> _ACTIVITY_
Output every entry exactly as given.
━━━━━━━━━━━━━━━━━━━━━━━━━━━━━━
Approximate values from a learned model for materials that may not exist (not first-principles results):

## monoclinic Mg3YZr2Sb6 (C2/m)
ML-r²SCAN results
electrical resistivity times electron mean free path (ρ·λ) for transport along the best axis: 31 ×10⁻¹⁶ Ω m²

## Sr3CuSn6Rh2Au12 (P63mc)
ML-r²SCAN results
electrical resistivity times electron mean free path (ρ·λ) for transport along the best axis: 21 ×10⁻¹⁶ Ω m²

## Ru3O (P6322)
ML-r²SCAN results
electrical resistivity times electron mean free path (ρ·λ) for transport along the best axis: 6.6 ×10⁻¹⁶ Ω m²

## hexagonal SrAgAl (P-6m2)
ML-r²SCAN results
electrical resistivity times electron mean free path (ρ·λ) for transport along the best axis: 12 ×10⁻¹⁶ Ω m²

## Ba3Tm2SnGe (Imm2)
ML-r²SCAN results
electrical resistivity times electron mean free path (ρ·λ) for transport along the best axis: 40 ×10⁻¹⁶ Ω m²

## monoclinic Ag4Pt2Si (C2/m)
ML-r²SCAN results
electrical resistivity times electron mean free path (ρ·λ) for transport along the best axis: 11 ×10⁻¹⁶ Ω m²

## hexagonal YPd3Al2 (P6/mmm)
ML-r²SCAN results
electrical resistivity times electron mean free path (ρ·λ) for transport along the best axis: 6.4 ×10⁻¹⁶ Ω m²

## trigonal K3La2YV7O14 (P312)
ML-r²SCAN results
electrical resistivity times electron mean free path (ρ·λ) for transport along the best axis: 47 ×10⁻¹⁶ Ω m²

## La2HfCuAu2Zn3 (Amm2)
ML-r²SCAN results
electrical resistivity times electron mean free path (ρ·λ) for transport along the best axis: 11 ×10⁻¹⁶ Ω m²

## tetragonal ScFe4Ga8 (I4/mmm)
ML-r²SCAN results
electrical resistivity times electron mean free path (ρ·λ) for transport along the best axis: 15 ×10⁻¹⁶ Ω m²

## triclinic Ta4Fe3Cu3Sn8 (P1)
ML-r²SCAN results
electrical resistivity times electron mean free path (ρ·λ) for transport along the best axis: 28 ×10⁻¹⁶ Ω m²

## orthorhombic La2Rh2SiC (Immm)
ML-r²SCAN results
electrical resistivity times electron mean free path (ρ·λ) for transport along the best axis: 15 ×10⁻¹⁶ Ω m²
━━━━━━━━━━━━━━━━━━━━━━━━━━━━━━
> _YOUR RESPONSE_
Approximate values from a learned model for materials that may not exist (not first-principles results):

## monoclinic Mg3YZr2Sb6 (C2/m)
ML-r²SCAN results
electrical resistivity times electron mean free path (ρ·λ) for transport along the best axis: 31 ×10⁻¹⁶ Ω m²

## Sr3CuSn6Rh2Au12 (P63mc)
ML-r²SCAN results
electrical resistivity times electron mean free path (ρ·λ) for transport along the best axis: 21 ×10⁻¹⁶ Ω m²

## Ru3O (P6322)
ML-r²SCAN results
electrical resistivity times electron mean free path (ρ·λ) for transport along the best axis: 6.6 ×10⁻¹⁶ Ω m²

## hexagonal SrAgAl (P-6m2)
ML-r²SCAN results
electrical resistivity times electron mean free path (ρ·λ) for transport along the best axis: 12 ×10⁻¹⁶ Ω m²

## Ba3Tm2SnGe (Imm2)
ML-r²SCAN results
electrical resistivity times electron mean free path (ρ·λ) for transport along the best axis: 40 ×10⁻¹⁶ Ω m²

## monoclinic Ag4Pt2Si (C2/m)
ML-r²SCAN results
electrical resistivity times electron mean free path (ρ·λ) for transport along the best axis: 11 ×10⁻¹⁶ Ω m²

## hexagonal YPd3Al2 (P6/mmm)
ML-r²SCAN results
electrical resistivity times electron mean free path (ρ·λ) for transport along the best axis: 6.4 ×10⁻¹⁶ Ω m²

## trigonal K3La2YV7O14 (P312)
ML-r²SCAN results
electrical resistivity times electron mean free path (ρ·λ) for transport along the best axis: 47 ×10⁻¹⁶ Ω m²

## La2HfCuAu2Zn3 (Amm2)
ML-r²SCAN results
electrical resistivity times electron mean free path (ρ·λ) for transport along the best axis: 11 ×10⁻¹⁶ Ω m²

## tetragonal ScFe4Ga8 (I4/mmm)
ML-r²SCAN results
electrical resistivity times electron mean free path (ρ·λ) for transport along the best axis: 15 ×10⁻¹⁶ Ω m²

## triclinic Ta4Fe3Cu3Sn8 (P1)
ML-r²SCAN results
electrical resistivity times electron mean free path (ρ·λ) for transport along the best axis: 28 ×10⁻¹⁶ Ω m²

## orthorhombic La2Rh2SiC (Immm)
ML-r²SCAN results
electrical resistivity times electron mean free path (ρ·λ) for transport along the best axis: 15 ×10⁻¹⁶ Ω m²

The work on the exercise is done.